## [EXERCISE DESCRIPTION]
Reproduce, exactly, the lines of the material below from the line containing "Y -0.213 8.127 15.08" through the line containing "O 6.58 0.381 7.981", with both end lines included and nothing else.

══ MATERIAL PROVIDED

Ta 4.581 4.226 10.828
Ta 0.198 6.811 10.778
O 2.376 1.488 10.932
O 7.032 9.749 10.9
O 9 0.455 11.369
O 2.782 4.461 11.407
O 7.342 6.832 11.431
N 4.455 10.753 11.445
Y 7.307 2.198 11.592
Y 2.958 8.939 11.683
O 4.948 2.615 11.883
O 8.42 7.983 22.131
O 3.866 3.12 22.188
O 8.406 2.529 22.266
O 3.788 8.685 22.273
Y 1.485 3.458 22.624
Y 5.986 7.795 22.632
O 6.035 1.168 22.691
O 9.041 5.105 22.727
O 1.469 10.053 22.703
N 4.377 6.083 22.759
O 1.841 7.098 23.233
N 6.464 4.186 23.283
Ta 4.196 1.091 23.439
Ta 8.433 9.986 23.408
Ta 4.438 4.32 23.528
Ta 8.989 6.911 23.529
O 2.192 1.582 23.745
O 6.714 9.503 23.735
O 7.305 6.746 24.204
N 8.526 0.414 24.325
O 2.723 4.333 24.262
O 4.068 10.757 24.307
Y 7.218 2.36 24.363
Y 2.429 9.146 24.351
O 0.211 8.591 24.566
O 4.881 2.44 24.655
Ta 0.946 1.057 25.113
O 9.144 2.586 25.631
O 1.694 10.776 25.867

A (11-1) slab (16 N, 80 O, 32 Ta and 16 Y atoms), relaxed in r2SCAN with the first 60 atoms held:
144
Lattice="10.4766 0 0 -5.2261 13.5048 0 0 0 27.5828" pbc="T T F"
O 1.691 9.538 11.488
O -3.556 9.566 11.545
Ta -2.451 13.007 11.536
Ta 2.819 13.114 11.496
Ta 5.028 6.204 11.6
N -2.02 7.129 11.553
O 3.235 7.148 11.554
Ta -0.251 6.282 11.657
Y 8.056 3.435 11.969
Y 2.817 3.465 11.964
O 1.971 1.174 12.056
N 7.204 1.183 12.076
O -0.644 13.342 12.393
O 4.588 13.332 12.415
Y 0.204 11.033 12.51
Y 5.443 11.04 12.539
Ta -2.817 8.247 12.804
Ta 5.485 1.474 12.892
N 0.61 7.351 12.931
O 5.828 7.366 12.91
Ta 2.319 8.236 12.877
O -0.943 4.917 12.951
O 4.304 4.98 12.955
Ta 0.204 1.429 13.063
O 2.214 11.922 13.127
O -2.963 11.967 13.096
O -1.408 9.547 13.361
O 3.845 9.53 13.4
O 1.205 3.246 13.663
O 6.459 3.216 13.694
O 9.175 2.387 13.889
O 3.967 2.466 13.909
O 1.354 9.618 14.176
O 6.562 9.667 14.242
O -2.336 7.219 14.488
O 2.98 7.223 14.466
N 0.929 0.696 14.635
O 6.093 0.704 14.643
Ta 4.932 4.195 14.689
Ta -0.204 4.258 14.651
Ta 2.872 10.938 14.704
O -0.642 11.824 14.661
N 4.591 11.802 14.661
Ta -2.409 10.796 14.811
Y -0.213 8.127 15.08
Y 4.977 8.165 15.095
N 0.594 5.841 15.206
O 5.848 5.833 15.189
N 3.223 4.484 15.528
O 8.441 4.497 15.506
Y 2.4 2.201 15.632
Y 7.59 2.173 15.603
Ta 5.432 12.941 15.893
Ta 2.362 6.07 16.028
O -3.276 12.007 16.043
O 1.969 12.024 16.025
Ta 0.162 12.944 16.007
Ta 7.641 6.152 16.078
N -1.684 9.624 16.089
O 3.48 9.614 16.085
O 0.221 7.632 7.241
O 5.209 7.805 7.151
O 1.398 0.461 7.921
O 6.58 0.381 7.981
N 4.156 2.587 8.176
O 9.456 2.616 8.346
N 6.193 4.835 8.331
O 3.321 11.238 8.333
O -1.875 11.273 8.321
O 0.968 4.729 8.454
Ta 2.698 1.546 8.741
Ta 7.878 1.473 8.726
Ta -0.204 8.529 8.673
Ta 4.98 8.594 8.674
O 0.739 10.233 8.805
N 5.978 10.231 8.773
Y 5.226 12.386 8.813
Y -0.109 12.367 8.911
N -2.099 8.506 9.033
O 3.075 8.584 9.165
Ta 5.284 3.669 9.351
Y 2.249 6.147 9.416
Y 7.515 6.207 9.386
Ta 0.03 3.613 9.599
Ta -2.755 10.24 9.605
O 3.596 0.284 9.841
N 8.789 0.259 9.798
Ta 2.515 10.413 9.758
O 6.975 2.615 9.866
O 1.807 2.67 9.929
O 0.418 7.308 10.016
O 5.577 7.315 10.01
O -1.346 4.833 10.199
O 3.933 4.925 10.269
O 1.405 12.035 10.557
O -3.892 12.213 10.573
O 3.881 11.179 10.912
O -1.378 11.32 10.865
O 1.189 4.986 11.07
O 6.461 5.035 11.171
O -0.412 2.569 11.338
O 4.746 2.496 11.422
O 0.341 3.104 16.27
O 5.669 3.156 16.273
O 3.915 0.56 16.44
O 9.23 0.658 16.539
O 6.543 7.874 16.748
O 1.254 7.952 16.806
O -1.449 6.985 17.088
O 3.724 7.191 17.103
O 6.487 0.773 17.315
O 1.282 0.799 17.463
O -0.301 11.804 17.645
O 8.625 3.054 17.692
Ta 2.688 8.925 17.745
O 6.817 5.464 17.81
Ta -2.574 9.058 17.774
O 4.839 11.755 17.755
N 3.443 3.077 17.863
O 1.628 5.486 17.87
Ta -0.095 2.029 18.023
Y 2.968 12.944 18.117
Ta 5.183 2.119 18.164
Y -2.288 12.953 18.162
O 2.122 10.756 18.264
N -3.058 10.787 18.385
Y -0.021 6.875 18.709
Y 5.204 6.903 18.707
Ta 2.541 4.206 18.95
Ta 7.736 4.179 18.86
O -1.034 8.888 18.935
O 4.163 8.953 18.949
Ta 0.297 10.384 18.947
Ta 5.595 10.446 19.061
O 4.339 0.806 19.157
O 9.415 0.945 19.153
O 6.576 8.521 19.234
O 1.399 8.598 19.233
O 0.903 3.101 19.259
N 6.248 3.129 19.397
O -1.473 5.32 19.656
O 3.775 5.402 19.688
O 0.184 11.201 20.455
O 5.458 11.266 20.578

════

## [EXERCISE ANSWER]
Y -0.213 8.127 15.08
Y 4.977 8.165 15.095
N 0.594 5.841 15.206
O 5.848 5.833 15.189
N 3.223 4.484 15.528
O 8.441 4.497 15.506
Y 2.4 2.201 15.632
Y 7.59 2.173 15.603
Ta 5.432 12.941 15.893
Ta 2.362 6.07 16.028
O -3.276 12.007 16.043
O 1.969 12.024 16.025
Ta 0.162 12.944 16.007
Ta 7.641 6.152 16.078
N -1.684 9.624 16.089
O 3.48 9.614 16.085
O 0.221 7.632 7.241
O 5.209 7.805 7.151
O 1.398 0.461 7.921
O 6.58 0.381 7.981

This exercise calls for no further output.